**Problem requirements**: Look through the data below and return each line where "mean" appears.

BEGIN Exercise input

DFT results

## LaLuN2 (space group P4/mmm), (110) surface, 7.5 Å film
DFT-LDA results
surface energy: 0.7 J/m²

## alpha-magnesium dihydride, (100) surface plane, 11.2 Å film
SevenNet-l3i5 (machine-learned potential) results
surface energy: 0.5 J/m²

## In5P2As2Sb (space group I-4m2), (100) surface, 8.6 Å film
DFT (PBE) results
remark: doubtful: it includes the strain energy of another functional's geometry
surface energy: 0.5 J/m²

## rock-salt hafnium(IV) carbide, (110) surface plane, 4.9 Å film
r2SCAN meta-GGA results
surface energy: 4.0 J/m²
expt.: HfC (phase not stated): mean surface energy 1.825 J/m² (1773 K, multiphase equilibrium)

## N5Nb4 (space group I4/m), (001) surface plane, 8.6 Å film
rev-vdW-DF2 results
remark: doubtful: it includes the strain energy of another functional's geometry
surface energy: 1.6 J/m²

## AuCSr2 (space group Cmcm), (001) surface plane, 12.5 Å film
DFT (PBEsol) results
surface energy: 0.6 J/m²

## beta-germanium(II) telluride, (100) surface plane, 18.0 Å film
r2SCAN meta-GGA results
remark: doubtful: it includes the strain energy of another functional's geometry
surface energy: 0.1 J/m²

## CoP2 (space group P21/c), (100) surface, 10.1 Å film
PET-OMat-S (machine-learned potential) results
surface energy: 1.0 J/m²

## ilmenite-type magnesium titanium trioxide, (0001) surface plane, 18.5 Å film
DFT (PBEsol) results
surface energy: 1.1 J/m²

## zinc-blende GaAs (space group F-43m), (110) surface, 16.3 Å film
r2SCAN meta-GGA results
remark: doubtful: it includes the strain energy of another functional's geometry
surface energy: 0.7 J/m²
expt.: surface energy 0.86 J/m² (zinc-blende, (110) face)

## lithium metaborate (space group P2_1/c), (010) surface plane, 6.6 Å film
LAK results
remark: doubtful: it includes the strain energy of another functional's geometry
surface energy: 0.8 J/m²

## zinc-blende CdTe (space group F-43m), (110) surface, 13.8 Å film
DFT (PBE) results
remark: doubtful: it includes the strain energy of another functional's geometry
surface energy: 0.3 J/m²

## 4H-metallic silver (space group P6_3/mmc), (0001) surface plane, 16.3 Å film
DFT (PBE) results
remark: doubtful: it includes the strain energy of another functional's geometry
surface energy: 0.7 J/m²
expt.: Ag (Fm-3m): mean surface energy 1.14 J/m² (crystal-vapor)

## Ge2HfSi2Ti (space group F222), (110) surface plane, 6.5 Å film
DFT-LDA results
remark: doubtful: it includes the strain energy of another functional's geometry
surface energy: 1.9 J/m²

## Mg3STe2 (space group P3m1), (11-20) surface plane, 10.9 Å film
DFT (PBEsol) results
surface energy: 0.3 J/m²

## Co4Fe (space group I4/mmm), (110) surface plane, 3.5 Å film
DFT (PBEsol) results
surface energy: 2.8 J/m²

## θ-Al2Cu (space group I4/mcm), (101) surface, 9.4 Å film
EAM (force field) results
surface energy: 1.2 J/m²

## AsSbSiZn (space group R3m), (11-20) surface plane, 4.1 Å film
PET-MAD-S 1.6 (machine-learned potential) results
surface energy: 0.6 J/m²

## tetragonal lithium indate, (100) surface plane, 4.3 Å film
DFT (PBE) results
remark: doubtful: it includes the strain energy of another functional's geometry
surface energy: 0.6 J/m²

## WC-type MoN (space group P-6m2), (11-20) surface, 10.0 Å film
PET-OMAD-S (machine-learned potential) results
surface energy: 2.1 J/m²

## D023 zirconium trialuminide (space group I4/mmm), (100) surface plane, 6.0 Å film
SevenNet-l3i5 (machine-learned potential) results
surface energy: 1.5 J/m²

## CdSeSnTe (space group R3m), (11-20) surface plane, 4.3 Å film
PET-MAD-S 1.6 (machine-learned potential) results
surface energy: 0.1 J/m²

## lutetium sesquiselenide (space group Immm), (010) surface plane, 8.3 Å film
r2SCAN meta-GGA results
surface energy: 0.5 J/m²

## WN2 (space group P-6m2), (11-20) surface, 5.8 Å film
DFT-LDA results
remark: doubtful: it includes the strain energy of another functional's geometry
surface energy: 3.9 J/m²

## CGe4Si3 (space group P3m1), (11-20) surface plane, 7.5 Å film
r2SCAN meta-GGA results
surface energy: 0.8 J/m²

## ε-Ti2N (space group P42/mnm), (001) surface, 4.5 Å film
r²SCAN+rVV10 results
remark: doubtful: it includes the strain energy of another functional's geometry
surface energy: 3.1 J/m²

## CoNiSi4 (space group C2/m), (100) surface plane, 6.2 Å film
DFT (PBE) results
remark: doubtful: it includes the strain energy of another functional's geometry
surface energy: 1.3 J/m²

## GeRuS (space group Pmn2_1), (100) surface plane, 7.4 Å film
DFT (PBE) results
surface energy: 1.3 J/m²

## CuO (space group P42/mmc), (101) surface, 10.2 Å film
DFT (PBE) results
surface energy: 0.6 J/m²

## AsIn3NP (space group Imm2), (100) surface plane, 4.0 Å film
DFT (PBE) results
remark: doubtful: it includes the strain energy of another functional's geometry
surface energy: 0.4 J/m²

## Ta3Nb2 (space group C2/m), (001) surface, 5.1 Å film
r²SCAN+rVV10 results
remark: doubtful: it includes the strain energy of another functional's geometry
surface energy: 2.8 J/m²

## AsBrZn2 (space group R3m), (11-20) surface plane, 10.1 Å film
PET-OMAD-S (machine-learned potential) results
surface energy: 0.2 J/m²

END Exercise input

**Answer to the problem**:
expt.: HfC (phase not stated): mean surface energy 1.825 J/m² (1773 K, multiphase equilibrium)
expt.: Ag (Fm-3m): mean surface energy 1.14 J/m² (crystal-vapor)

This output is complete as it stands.